• Directions: Take the data below and copy exactly the lines starting at the one with "Computed values" and finishing at the one with "Q: What does r²SCAN give for Nb3V2Cr", both included.

Excerpts from a dataset:
● ● ● ● ●

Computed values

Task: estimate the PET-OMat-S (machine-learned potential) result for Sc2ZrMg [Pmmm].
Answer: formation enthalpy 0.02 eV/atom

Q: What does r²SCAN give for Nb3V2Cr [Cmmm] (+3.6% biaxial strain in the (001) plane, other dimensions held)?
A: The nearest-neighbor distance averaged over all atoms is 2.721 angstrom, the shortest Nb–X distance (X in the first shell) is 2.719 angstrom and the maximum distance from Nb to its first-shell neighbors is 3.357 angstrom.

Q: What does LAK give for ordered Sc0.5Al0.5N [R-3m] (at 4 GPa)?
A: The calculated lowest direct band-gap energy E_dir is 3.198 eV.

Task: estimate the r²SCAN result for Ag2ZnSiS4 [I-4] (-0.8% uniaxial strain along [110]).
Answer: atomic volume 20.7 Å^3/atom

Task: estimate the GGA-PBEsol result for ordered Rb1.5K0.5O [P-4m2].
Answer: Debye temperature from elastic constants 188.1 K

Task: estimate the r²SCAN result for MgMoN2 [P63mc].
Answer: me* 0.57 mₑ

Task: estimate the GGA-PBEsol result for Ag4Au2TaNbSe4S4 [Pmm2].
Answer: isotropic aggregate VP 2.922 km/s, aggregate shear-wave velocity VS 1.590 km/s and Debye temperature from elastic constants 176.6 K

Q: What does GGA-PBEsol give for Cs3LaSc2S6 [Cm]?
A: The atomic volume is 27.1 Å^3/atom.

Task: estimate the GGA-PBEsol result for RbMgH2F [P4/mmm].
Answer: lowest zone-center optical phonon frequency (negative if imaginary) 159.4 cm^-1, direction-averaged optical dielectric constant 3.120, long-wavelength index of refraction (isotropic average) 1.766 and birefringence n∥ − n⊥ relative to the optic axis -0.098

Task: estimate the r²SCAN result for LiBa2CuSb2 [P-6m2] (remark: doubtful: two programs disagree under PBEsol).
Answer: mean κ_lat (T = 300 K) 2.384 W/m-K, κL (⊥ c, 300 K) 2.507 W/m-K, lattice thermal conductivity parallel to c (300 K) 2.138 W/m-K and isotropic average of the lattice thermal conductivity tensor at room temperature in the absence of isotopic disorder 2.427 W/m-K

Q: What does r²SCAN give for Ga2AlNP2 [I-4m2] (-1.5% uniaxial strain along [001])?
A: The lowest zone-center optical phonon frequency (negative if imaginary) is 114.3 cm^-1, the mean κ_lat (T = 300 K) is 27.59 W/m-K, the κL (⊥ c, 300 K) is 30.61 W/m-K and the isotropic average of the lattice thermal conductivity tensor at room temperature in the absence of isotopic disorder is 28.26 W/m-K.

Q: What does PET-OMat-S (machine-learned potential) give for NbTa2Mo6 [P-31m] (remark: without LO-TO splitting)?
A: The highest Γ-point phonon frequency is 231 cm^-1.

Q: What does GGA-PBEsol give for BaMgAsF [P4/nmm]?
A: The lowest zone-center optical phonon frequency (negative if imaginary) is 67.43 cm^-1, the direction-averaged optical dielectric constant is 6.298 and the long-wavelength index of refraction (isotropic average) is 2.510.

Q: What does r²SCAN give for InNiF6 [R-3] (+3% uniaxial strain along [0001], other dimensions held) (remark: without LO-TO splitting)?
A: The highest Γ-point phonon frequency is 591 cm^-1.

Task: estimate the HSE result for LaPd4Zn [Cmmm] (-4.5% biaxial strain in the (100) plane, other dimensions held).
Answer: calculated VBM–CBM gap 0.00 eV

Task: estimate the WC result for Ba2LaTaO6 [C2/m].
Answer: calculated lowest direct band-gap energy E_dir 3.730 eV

● ● ● ● ●

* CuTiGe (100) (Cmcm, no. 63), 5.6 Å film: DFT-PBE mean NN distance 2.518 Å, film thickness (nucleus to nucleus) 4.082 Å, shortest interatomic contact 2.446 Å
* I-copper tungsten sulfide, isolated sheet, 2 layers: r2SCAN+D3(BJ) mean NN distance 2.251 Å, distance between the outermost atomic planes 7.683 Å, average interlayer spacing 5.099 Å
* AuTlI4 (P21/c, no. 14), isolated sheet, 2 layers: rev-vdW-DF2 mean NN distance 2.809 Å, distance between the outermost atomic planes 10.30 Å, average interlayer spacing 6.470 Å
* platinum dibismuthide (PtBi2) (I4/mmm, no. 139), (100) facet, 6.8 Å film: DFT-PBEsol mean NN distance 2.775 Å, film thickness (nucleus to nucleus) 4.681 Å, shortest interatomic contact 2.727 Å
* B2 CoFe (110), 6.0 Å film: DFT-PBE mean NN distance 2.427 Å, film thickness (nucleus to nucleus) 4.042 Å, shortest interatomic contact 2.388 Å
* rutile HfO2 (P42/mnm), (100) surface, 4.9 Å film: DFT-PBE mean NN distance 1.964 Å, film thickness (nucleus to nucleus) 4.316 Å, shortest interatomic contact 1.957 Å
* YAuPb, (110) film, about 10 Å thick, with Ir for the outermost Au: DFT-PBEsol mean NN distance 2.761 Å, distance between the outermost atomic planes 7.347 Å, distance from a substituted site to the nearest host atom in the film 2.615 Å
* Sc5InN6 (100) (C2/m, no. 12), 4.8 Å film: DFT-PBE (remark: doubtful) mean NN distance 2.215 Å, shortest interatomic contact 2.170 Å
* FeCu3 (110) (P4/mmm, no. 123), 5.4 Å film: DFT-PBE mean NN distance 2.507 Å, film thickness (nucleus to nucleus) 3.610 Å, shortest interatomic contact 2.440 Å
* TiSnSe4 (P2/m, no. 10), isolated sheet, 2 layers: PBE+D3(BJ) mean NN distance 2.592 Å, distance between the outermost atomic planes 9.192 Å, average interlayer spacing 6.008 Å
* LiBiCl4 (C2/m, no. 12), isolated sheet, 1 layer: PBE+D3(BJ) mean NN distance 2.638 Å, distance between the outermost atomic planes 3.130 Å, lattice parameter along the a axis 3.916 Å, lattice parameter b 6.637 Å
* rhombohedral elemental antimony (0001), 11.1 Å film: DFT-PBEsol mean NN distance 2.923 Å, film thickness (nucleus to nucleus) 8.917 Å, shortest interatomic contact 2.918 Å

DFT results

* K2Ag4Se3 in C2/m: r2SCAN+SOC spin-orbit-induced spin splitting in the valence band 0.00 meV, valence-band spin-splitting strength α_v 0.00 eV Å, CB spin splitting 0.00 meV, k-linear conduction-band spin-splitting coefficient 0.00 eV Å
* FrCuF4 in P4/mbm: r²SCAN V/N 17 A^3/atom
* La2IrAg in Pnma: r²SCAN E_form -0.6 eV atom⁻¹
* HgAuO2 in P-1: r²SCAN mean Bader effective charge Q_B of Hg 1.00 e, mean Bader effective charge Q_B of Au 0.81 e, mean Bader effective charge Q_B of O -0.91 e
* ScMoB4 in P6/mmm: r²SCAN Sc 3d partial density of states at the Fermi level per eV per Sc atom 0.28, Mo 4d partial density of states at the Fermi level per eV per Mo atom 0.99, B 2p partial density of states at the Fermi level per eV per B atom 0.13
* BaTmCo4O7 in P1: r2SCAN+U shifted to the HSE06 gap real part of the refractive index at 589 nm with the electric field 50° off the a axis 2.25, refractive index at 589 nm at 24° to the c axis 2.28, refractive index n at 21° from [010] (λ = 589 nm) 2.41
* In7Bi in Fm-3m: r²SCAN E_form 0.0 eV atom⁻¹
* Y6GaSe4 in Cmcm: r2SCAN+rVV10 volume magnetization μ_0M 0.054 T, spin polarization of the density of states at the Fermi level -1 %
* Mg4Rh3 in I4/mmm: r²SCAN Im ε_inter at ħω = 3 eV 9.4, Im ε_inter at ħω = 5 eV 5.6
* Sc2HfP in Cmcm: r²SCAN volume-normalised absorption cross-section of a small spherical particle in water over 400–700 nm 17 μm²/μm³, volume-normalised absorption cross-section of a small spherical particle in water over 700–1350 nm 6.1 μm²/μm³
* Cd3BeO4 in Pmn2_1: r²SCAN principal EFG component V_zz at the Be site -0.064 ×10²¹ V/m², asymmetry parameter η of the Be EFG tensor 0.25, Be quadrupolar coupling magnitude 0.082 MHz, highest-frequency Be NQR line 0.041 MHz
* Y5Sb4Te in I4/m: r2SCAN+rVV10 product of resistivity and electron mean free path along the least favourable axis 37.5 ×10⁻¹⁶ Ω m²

● ● ● ● ●

• Exercise response:
Computed values

Task: estimate the PET-OMat-S (machine-learned potential) result for Sc2ZrMg [Pmmm].
Answer: formation enthalpy 0.02 eV/atom

Q: What does r²SCAN give for Nb3V2Cr [Cmmm] (+3.6% biaxial strain in the (001) plane, other dimensions held)?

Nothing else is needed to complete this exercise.